## Task details
Of the lines below, report only those that contain "imaginary".

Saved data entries
○ ○ ○ ○ ○ ○ ○

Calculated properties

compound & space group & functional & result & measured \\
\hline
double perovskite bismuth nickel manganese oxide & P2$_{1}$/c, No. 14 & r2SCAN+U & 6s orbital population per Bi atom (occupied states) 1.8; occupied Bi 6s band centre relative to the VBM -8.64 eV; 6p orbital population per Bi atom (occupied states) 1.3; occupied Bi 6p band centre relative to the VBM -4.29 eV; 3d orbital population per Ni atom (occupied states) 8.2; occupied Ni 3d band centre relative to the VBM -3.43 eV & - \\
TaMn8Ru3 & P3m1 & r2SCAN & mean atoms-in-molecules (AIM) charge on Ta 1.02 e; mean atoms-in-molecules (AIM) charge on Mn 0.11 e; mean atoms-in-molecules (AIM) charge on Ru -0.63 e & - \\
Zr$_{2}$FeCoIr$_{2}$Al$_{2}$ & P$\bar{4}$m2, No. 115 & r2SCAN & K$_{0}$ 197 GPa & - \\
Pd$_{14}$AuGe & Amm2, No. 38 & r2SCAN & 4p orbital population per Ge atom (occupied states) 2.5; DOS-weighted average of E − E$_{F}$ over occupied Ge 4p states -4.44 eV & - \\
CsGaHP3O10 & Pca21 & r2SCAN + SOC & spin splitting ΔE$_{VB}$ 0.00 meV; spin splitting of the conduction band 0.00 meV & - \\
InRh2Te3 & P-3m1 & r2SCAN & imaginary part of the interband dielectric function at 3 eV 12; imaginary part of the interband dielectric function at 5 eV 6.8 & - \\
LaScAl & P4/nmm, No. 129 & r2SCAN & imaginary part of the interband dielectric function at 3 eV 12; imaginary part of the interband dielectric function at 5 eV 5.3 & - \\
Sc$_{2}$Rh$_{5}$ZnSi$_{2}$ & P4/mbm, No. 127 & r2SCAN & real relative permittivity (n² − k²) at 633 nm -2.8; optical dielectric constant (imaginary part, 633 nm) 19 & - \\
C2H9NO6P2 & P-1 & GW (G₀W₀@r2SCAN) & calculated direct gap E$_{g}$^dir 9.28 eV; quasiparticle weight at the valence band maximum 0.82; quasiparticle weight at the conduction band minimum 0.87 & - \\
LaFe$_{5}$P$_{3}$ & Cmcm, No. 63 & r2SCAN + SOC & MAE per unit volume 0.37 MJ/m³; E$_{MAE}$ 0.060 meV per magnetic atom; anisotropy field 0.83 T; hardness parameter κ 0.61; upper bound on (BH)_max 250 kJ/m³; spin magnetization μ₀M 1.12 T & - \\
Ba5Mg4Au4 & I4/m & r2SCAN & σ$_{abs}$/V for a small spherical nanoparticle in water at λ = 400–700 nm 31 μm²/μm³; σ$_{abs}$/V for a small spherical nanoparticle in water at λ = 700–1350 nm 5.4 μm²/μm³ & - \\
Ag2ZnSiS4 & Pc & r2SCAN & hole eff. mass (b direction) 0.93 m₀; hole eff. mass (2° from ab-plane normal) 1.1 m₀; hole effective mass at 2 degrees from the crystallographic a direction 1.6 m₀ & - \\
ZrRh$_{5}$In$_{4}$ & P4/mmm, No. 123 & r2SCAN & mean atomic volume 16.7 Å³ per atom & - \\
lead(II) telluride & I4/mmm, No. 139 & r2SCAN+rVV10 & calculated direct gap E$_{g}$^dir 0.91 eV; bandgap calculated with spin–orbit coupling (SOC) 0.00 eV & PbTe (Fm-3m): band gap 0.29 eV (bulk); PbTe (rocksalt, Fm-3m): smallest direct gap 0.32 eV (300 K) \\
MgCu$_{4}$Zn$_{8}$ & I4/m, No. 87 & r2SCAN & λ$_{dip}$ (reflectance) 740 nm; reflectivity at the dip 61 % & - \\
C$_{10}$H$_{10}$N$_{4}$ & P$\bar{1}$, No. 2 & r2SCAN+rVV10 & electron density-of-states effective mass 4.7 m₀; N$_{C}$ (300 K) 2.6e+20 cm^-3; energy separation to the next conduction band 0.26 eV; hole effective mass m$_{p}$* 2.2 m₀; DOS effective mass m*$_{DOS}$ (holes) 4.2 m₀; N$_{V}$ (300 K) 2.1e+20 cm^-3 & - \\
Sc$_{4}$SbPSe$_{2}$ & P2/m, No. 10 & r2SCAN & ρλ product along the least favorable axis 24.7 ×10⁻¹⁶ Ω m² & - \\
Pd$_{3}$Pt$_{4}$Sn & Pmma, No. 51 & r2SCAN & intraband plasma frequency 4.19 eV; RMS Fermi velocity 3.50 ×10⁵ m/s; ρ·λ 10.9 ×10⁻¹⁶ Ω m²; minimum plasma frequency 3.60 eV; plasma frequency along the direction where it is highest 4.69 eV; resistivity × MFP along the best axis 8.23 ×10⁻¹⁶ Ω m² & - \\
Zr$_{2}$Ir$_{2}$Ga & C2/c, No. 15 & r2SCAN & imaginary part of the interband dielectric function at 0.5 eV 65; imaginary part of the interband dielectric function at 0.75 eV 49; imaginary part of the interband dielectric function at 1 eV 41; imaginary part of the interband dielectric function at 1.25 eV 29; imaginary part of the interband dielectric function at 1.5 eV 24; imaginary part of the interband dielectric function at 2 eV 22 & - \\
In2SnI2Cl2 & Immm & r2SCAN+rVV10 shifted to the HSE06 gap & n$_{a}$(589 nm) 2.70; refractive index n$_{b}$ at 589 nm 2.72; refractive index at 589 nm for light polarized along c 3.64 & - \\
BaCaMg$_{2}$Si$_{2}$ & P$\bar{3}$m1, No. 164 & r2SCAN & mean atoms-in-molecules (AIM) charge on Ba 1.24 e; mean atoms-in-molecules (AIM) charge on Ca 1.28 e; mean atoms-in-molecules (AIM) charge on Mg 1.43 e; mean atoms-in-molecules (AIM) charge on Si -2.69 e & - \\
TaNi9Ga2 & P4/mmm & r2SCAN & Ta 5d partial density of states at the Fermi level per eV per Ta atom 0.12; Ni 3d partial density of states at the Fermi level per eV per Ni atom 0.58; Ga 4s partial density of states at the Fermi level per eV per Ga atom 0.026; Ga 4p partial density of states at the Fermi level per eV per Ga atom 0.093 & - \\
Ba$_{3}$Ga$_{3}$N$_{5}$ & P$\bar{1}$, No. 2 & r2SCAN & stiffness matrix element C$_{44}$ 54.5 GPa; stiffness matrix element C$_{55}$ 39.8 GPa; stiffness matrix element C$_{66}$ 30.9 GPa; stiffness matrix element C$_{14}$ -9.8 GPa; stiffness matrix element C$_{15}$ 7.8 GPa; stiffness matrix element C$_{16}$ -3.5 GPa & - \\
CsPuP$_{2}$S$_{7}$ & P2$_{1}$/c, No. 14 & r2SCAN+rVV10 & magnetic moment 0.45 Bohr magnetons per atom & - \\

○ ○ ○ ○ ○ ○ ○

## Response box
InRh2Te3 & P-3m1 & r2SCAN & imaginary part of the interband dielectric function at 3 eV 12; imaginary part of the interband dielectric function at 5 eV 6.8 & - \\
LaScAl & P4/nmm, No. 129 & r2SCAN & imaginary part of the interband dielectric function at 3 eV 12; imaginary part of the interband dielectric function at 5 eV 5.3 & - \\
Sc$_{2}$Rh$_{5}$ZnSi$_{2}$ & P4/mbm, No. 127 & r2SCAN & real relative permittivity (n² − k²) at 633 nm -2.8; optical dielectric constant (imaginary part, 633 nm) 19 & - \\
Zr$_{2}$Ir$_{2}$Ga & C2/c, No. 15 & r2SCAN & imaginary part of the interband dielectric function at 0.5 eV 65; imaginary part of the interband dielectric function at 0.75 eV 49; imaginary part of the interband dielectric function at 1 eV 41; imaginary part of the interband dielectric function at 1.25 eV 29; imaginary part of the interband dielectric function at 1.5 eV 24; imaginary part of the interband dielectric function at 2 eV 22 & - \\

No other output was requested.